### What you should do
From the entries below, please output exactly the lines starting at the one containing "0.38 | 0.11 |" and ending at the one containing "0.38 | 0.12 |", both included.

(Saved entries)
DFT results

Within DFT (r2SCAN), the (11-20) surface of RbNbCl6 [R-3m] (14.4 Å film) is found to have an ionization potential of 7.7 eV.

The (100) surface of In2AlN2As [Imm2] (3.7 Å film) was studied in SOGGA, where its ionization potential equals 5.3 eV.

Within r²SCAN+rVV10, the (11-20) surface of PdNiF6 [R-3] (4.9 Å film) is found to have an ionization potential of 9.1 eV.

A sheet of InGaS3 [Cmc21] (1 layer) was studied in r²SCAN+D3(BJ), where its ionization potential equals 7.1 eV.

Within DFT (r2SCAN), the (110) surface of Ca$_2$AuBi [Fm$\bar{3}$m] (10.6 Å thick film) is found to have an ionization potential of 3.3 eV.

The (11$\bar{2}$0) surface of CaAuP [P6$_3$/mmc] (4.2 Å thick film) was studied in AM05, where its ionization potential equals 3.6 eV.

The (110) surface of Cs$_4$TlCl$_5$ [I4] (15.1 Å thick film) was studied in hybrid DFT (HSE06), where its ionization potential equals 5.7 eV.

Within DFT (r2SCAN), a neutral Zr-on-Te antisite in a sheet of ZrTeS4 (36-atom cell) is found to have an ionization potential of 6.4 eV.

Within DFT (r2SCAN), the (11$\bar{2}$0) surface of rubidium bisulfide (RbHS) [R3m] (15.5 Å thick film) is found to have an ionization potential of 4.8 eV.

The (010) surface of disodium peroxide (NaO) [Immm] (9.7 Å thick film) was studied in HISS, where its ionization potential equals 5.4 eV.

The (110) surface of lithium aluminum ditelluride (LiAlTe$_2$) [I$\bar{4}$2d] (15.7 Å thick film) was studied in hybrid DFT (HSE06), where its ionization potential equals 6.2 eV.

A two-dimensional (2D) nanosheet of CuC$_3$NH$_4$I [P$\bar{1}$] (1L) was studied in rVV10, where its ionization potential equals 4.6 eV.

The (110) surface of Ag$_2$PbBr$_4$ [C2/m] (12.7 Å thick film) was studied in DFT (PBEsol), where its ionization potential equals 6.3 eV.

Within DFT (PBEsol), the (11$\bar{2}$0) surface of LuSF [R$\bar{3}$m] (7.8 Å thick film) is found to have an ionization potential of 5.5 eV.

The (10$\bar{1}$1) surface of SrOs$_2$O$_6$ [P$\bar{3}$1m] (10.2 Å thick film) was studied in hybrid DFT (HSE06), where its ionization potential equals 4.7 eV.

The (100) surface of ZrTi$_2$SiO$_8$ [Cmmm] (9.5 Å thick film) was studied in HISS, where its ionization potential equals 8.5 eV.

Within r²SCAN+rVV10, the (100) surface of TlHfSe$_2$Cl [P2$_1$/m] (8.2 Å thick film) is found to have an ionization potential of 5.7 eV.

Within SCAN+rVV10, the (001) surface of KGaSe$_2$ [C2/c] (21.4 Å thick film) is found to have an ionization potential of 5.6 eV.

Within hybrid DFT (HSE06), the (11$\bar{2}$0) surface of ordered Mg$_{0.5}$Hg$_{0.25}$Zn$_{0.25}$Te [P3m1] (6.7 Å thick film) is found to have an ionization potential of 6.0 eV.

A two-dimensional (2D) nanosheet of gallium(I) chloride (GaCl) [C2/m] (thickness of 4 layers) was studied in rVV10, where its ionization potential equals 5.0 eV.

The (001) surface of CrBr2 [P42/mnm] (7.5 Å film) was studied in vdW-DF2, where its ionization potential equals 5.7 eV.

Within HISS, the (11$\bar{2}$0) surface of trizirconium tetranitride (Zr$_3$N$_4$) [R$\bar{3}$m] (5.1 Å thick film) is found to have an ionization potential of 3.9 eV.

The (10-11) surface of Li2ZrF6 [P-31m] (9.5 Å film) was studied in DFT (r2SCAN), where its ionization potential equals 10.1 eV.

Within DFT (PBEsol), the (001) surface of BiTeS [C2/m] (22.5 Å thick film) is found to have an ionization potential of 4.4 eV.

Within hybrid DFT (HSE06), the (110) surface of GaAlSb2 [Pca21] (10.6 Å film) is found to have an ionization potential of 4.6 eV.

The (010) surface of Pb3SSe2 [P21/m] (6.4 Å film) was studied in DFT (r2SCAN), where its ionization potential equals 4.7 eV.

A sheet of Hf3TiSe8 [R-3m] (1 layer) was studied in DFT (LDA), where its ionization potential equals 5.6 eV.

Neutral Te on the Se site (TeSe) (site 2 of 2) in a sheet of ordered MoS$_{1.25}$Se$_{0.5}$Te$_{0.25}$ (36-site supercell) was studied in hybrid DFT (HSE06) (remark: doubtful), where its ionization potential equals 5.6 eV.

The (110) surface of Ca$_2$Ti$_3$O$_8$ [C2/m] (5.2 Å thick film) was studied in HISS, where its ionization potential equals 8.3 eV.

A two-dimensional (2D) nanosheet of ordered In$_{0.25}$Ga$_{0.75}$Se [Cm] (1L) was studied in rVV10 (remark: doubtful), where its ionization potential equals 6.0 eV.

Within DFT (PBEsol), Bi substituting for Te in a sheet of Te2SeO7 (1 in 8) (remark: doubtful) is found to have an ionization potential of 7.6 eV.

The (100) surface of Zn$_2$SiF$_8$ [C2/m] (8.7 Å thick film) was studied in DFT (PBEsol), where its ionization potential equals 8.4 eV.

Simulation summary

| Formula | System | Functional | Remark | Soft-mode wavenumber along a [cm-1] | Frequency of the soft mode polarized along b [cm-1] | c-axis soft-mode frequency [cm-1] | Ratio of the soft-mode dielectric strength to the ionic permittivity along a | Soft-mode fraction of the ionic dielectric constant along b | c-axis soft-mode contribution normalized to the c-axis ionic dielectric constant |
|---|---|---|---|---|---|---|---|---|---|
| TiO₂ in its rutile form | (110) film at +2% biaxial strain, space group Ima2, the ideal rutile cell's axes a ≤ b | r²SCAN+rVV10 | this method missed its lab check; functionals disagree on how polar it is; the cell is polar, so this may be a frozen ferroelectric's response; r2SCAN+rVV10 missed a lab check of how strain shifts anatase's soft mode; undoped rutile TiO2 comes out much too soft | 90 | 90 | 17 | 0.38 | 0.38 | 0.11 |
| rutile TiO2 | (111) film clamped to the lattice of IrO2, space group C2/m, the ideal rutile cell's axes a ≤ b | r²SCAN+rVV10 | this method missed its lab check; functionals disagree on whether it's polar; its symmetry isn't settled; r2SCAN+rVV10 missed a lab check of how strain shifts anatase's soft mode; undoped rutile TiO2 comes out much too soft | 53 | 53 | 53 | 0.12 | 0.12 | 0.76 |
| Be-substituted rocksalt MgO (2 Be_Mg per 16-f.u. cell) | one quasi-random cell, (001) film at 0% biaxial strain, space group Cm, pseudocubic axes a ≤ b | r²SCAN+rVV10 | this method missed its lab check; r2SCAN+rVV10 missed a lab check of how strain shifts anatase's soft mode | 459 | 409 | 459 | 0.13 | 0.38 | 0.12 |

--

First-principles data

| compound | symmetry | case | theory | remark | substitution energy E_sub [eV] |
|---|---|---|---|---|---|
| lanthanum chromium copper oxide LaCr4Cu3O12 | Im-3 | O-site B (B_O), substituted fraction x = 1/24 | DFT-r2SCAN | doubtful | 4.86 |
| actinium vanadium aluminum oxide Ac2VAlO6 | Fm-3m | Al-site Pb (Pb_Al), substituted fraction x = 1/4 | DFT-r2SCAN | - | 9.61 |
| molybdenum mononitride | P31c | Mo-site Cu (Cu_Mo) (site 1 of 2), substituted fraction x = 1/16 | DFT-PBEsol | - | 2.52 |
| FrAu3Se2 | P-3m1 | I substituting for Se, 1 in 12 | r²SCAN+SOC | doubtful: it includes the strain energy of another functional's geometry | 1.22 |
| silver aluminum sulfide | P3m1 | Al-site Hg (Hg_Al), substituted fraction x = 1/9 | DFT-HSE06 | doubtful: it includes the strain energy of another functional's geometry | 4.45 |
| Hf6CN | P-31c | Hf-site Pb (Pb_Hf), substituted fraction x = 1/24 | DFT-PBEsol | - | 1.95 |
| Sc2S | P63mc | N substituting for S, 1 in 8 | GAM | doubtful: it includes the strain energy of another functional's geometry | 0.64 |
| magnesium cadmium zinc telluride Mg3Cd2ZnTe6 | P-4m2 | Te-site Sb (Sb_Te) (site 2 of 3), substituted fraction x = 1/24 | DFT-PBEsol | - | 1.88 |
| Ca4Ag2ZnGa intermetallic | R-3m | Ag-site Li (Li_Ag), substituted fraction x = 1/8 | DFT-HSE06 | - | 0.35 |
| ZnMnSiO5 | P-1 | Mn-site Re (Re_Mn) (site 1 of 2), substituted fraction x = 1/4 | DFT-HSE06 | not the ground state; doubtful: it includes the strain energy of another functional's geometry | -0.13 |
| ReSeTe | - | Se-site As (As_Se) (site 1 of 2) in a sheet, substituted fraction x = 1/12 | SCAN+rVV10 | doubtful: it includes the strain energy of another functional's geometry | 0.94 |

### Result of the exercise
| TiO₂ in its rutile form | (110) film at +2% biaxial strain, space group Ima2, the ideal rutile cell's axes a ≤ b | r²SCAN+rVV10 | this method missed its lab check; functionals disagree on how polar it is; the cell is polar, so this may be a frozen ferroelectric's response; r2SCAN+rVV10 missed a lab check of how strain shifts anatase's soft mode; undoped rutile TiO2 comes out much too soft | 90 | 90 | 17 | 0.38 | 0.38 | 0.11 |
| rutile TiO2 | (111) film clamped to the lattice of IrO2, space group C2/m, the ideal rutile cell's axes a ≤ b | r²SCAN+rVV10 | this method missed its lab check; functionals disagree on whether it's polar; its symmetry isn't settled; r2SCAN+rVV10 missed a lab check of how strain shifts anatase's soft mode; undoped rutile TiO2 comes out much too soft | 53 | 53 | 53 | 0.12 | 0.12 | 0.76 |
| Be-substituted rocksalt MgO (2 Be_Mg per 16-f.u. cell) | one quasi-random cell, (001) film at 0% biaxial strain, space group Cm, pseudocubic axes a ≤ b | r²SCAN+rVV10 | this method missed its lab check; r2SCAN+rVV10 missed a lab check of how strain shifts anatase's soft mode | 459 | 409 | 459 | 0.13 | 0.38 | 0.12 |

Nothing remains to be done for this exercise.